--- EXERCISE ---
If a line in the entries contains the string "value", include that line in your answer.

Stored dataset items:
──────────

{"compound": "NbNSe", "space_group": "Pmmn, no. 59", "method": "r²SCAN", "density [g/cc]": 5.31, "energy relative to competing phases [meV/atom]": 24, "DOS(EF) [per eV per atom]": 0.014}
{"compound": "LaCoSn", "space_group": "Pnma", "method": "GGA-PBE", "density [g/cc]": 7.82, "energy relative to competing phases [meV/atom]": 85, "cohesive energy (E_coh) [eV per atom]": 4.59, "DOS(EF) [per eV per atom]": 0.63}
{"compound": "AgZr", "space_group": "Cmcm, no. 63", "method": "r²SCAN", "density [g/cc]": 8.30, "energy relative to competing phases [meV/atom]": 141, "cohesive energy (E_coh) [eV per atom]": 4.26, "DOS(EF) [per eV per atom]": 0.82}
{"compound": "MnPt3", "space_group": "P63/mmc", "method": "r²SCAN", "density [g/cc]": 17.65, "energy relative to competing phases [meV/atom]": 72, "cohesive energy (E_coh) [eV per atom]": 5.51, "DOS(EF) [per eV per atom]": 0.83}
{"compound": "CaFe2PtO6", "space_group": "C2/c", "method": "r²SCAN", "density [g/cc]": 5.98, "energy relative to competing phases [meV/atom]": 35, "cohesive energy (E_coh) [eV per atom]": 5.12}
{"compound": "Ba2CuO4", "space_group": "I4/mmm", "method": "r²SCAN", "density [g/cc]": 6.44, "cohesive energy (E_coh) [eV per atom]": 4.69, "DOS(EF) [per eV per atom]": 0.34}
{"compound": "CuPtLa", "space_group": "P6_3/mmc, no. 194", "method": "r²SCAN", "density [g/cc]": 10.22, "energy relative to competing phases [meV/atom]": 36, "cohesive energy (E_coh) [eV per atom]": 5.31, "DOS(EF) [per eV per atom]": 0.59}
{"compound": "iron(III) oxide (Fe2O3)", "space_group": "C2/m, no. 12", "method": "r²SCAN", "density [g/cc]": 4.87, "cohesive energy (E_coh) [eV per atom]": 5.22, "experimental value": "Fe2O3 (R-3c): cohesive energy = 5.04 eV per atom (heats of formation); Fe2O3 (α, R-3c): density = 5.24 g/cm³ (mineral)"}
{"compound": "zinc ferrite (ZnFe2O4)", "space_group": "R-3m, no. 166", "method": "r²SCAN+U", "density [g/cc]": 5.08, "energy relative to competing phases [meV/atom]": 124, "experimental value": "ZnFe2O4 (franklinite, spinel, Fd-3m): density = 5.3 g/cm³ (specific gravity of natural mineral)"}
{"compound": "ScLa3O6", "space_group": "R3, no. 146", "method": "r²SCAN", "density [g/cc]": 5.90, "energy relative to competing phases [meV/atom]": 102, "cohesive energy (E_coh) [eV per atom]": 6.94}
{"compound": "Tl2IBr", "space_group": "P4/mmm", "method": "r²SCAN+rVV10", "density [g/cc]": 6.51, "cohesive energy (E_coh) [eV per atom]": 2.70}
{"compound": "Lu4B2O9", "space_group": "P2_1/c, no. 14", "method": "r²SCAN", "density [g/cc]": 8.48, "energy relative to competing phases [meV/atom]": 26, "cohesive energy (E_coh) [eV per atom]": 7.17}
{"compound": "Ru2Mn2Pb3O12", "space_group": "P-4m2, no. 115", "method": "r²SCAN+rVV10", "density [g/cc]": 8.31, "energy relative to competing phases [meV/atom]": 160, "cohesive energy (E_coh) [eV per atom]": 4.74, "DOS(EF) [per eV per atom]": 0.10}
{"compound": "Cs2AgBiF6", "space_group": "I4/m", "method": "r²SCAN+rVV10", "density [g/cc]": 5.78, "cohesive energy (E_coh) [eV per atom]": 3.78}
{"compound": "iron(III) fluoride (FeF3)", "space_group": "P4/mbm, no. 127", "method": "r²SCAN+U", "density [g/cc]": 3.38, "energy relative to competing phases [meV/atom]": 6, "experimental value": "FeF3 (R-3c): density = 3.52 g/cm³ (293 K)"}
{"compound": "NiBiAg2LiO5", "space_group": "C2/m, no. 12", "method": "r²SCAN+U", "density [g/cc]": 7.09, "energy relative to competing phases [meV/atom]": 11}
{"compound": "InCsF3", "space_group": "Fm-3m, no. 225", "method": "r²SCAN", "density [g/cc]": 4.88, "energy relative to competing phases [meV/atom]": 43, "cohesive energy (E_coh) [eV per atom]": 3.87}
{"compound": "Gd2Y4O9", "space_group": "C2/m", "method": "GGA-PBE", "density [g/cc]": 6.33, "energy relative to competing phases [meV/atom]": 40, "cohesive energy (E_coh) [eV per atom]": 6.98}
{"compound": "TiLaAsO", "space_group": "P4/nmm, no. 129", "method": "r²SCAN", "density [g/cc]": 5.87, "cohesive energy (E_coh) [eV per atom]": 5.83, "DOS(EF) [per eV per atom]": 0.538}
{"compound": "TiRhLiO4", "space_group": "Ima2, no. 46", "system": "no spin", "method": "r²SCAN", "density [g/cc]": 4.99, "cohesive energy (E_coh) [eV per atom]": 5.55, "experimental value": "TiRhLiO4 (spinel, Fd-3m): density = 4.94 g/cm³ (X-ray)"}
{"compound": "KHgBi", "space_group": "P63/mmc", "method": "r²SCAN", "density [g/cc]": 6.70, "cohesive energy (E_coh) [eV per atom]": 1.58, "DOS(EF) [per eV per atom]": 0.07}
{"compound": "Au4ICl7", "space_group": "P1, no. 1", "method": "r²SCAN", "density [g/cc]": 5.19, "energy relative to competing phases [meV/atom]": 10, "cohesive energy (E_coh) [eV per atom]": 2.35}
{"compound": "BaHfSiO5", "space_group": "P-1", "method": "r²SCAN", "density [g/cc]": 6.48, "cohesive energy (E_coh) [eV per atom]": 6.83}
{"compound": "SnLa2Te3", "space_group": "Pccm, no. 49", "method": "HSEsol", "density [g/cc]": 7.09, "energy relative to competing phases [meV/atom]": 81}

──────────

--- RESULT FOR THIS EXERCISE ---
{"compound": "iron(III) oxide (Fe2O3)", "space_group": "C2/m, no. 12", "method": "r²SCAN", "density [g/cc]": 4.87, "cohesive energy (E_coh) [eV per atom]": 5.22, "experimental value": "Fe2O3 (R-3c): cohesive energy = 5.04 eV per atom (heats of formation); Fe2O3 (α, R-3c): density = 5.24 g/cm³ (mineral)"}
{"compound": "zinc ferrite (ZnFe2O4)", "space_group": "R-3m, no. 166", "method": "r²SCAN+U", "density [g/cc]": 5.08, "energy relative to competing phases [meV/atom]": 124, "experimental value": "ZnFe2O4 (franklinite, spinel, Fd-3m): density = 5.3 g/cm³ (specific gravity of natural mineral)"}
{"compound": "iron(III) fluoride (FeF3)", "space_group": "P4/mbm, no. 127", "method": "r²SCAN+U", "density [g/cc]": 3.38, "energy relative to competing phases [meV/atom]": 6, "experimental value": "FeF3 (R-3c): density = 3.52 g/cm³ (293 K)"}
{"compound": "TiRhLiO4", "space_group": "Ima2, no. 46", "system": "no spin", "method": "r²SCAN", "density [g/cc]": 4.99, "cohesive energy (E_coh) [eV per atom]": 5.55, "experimental value": "TiRhLiO4 (spinel, Fd-3m): density = 4.94 g/cm³ (X-ray)"}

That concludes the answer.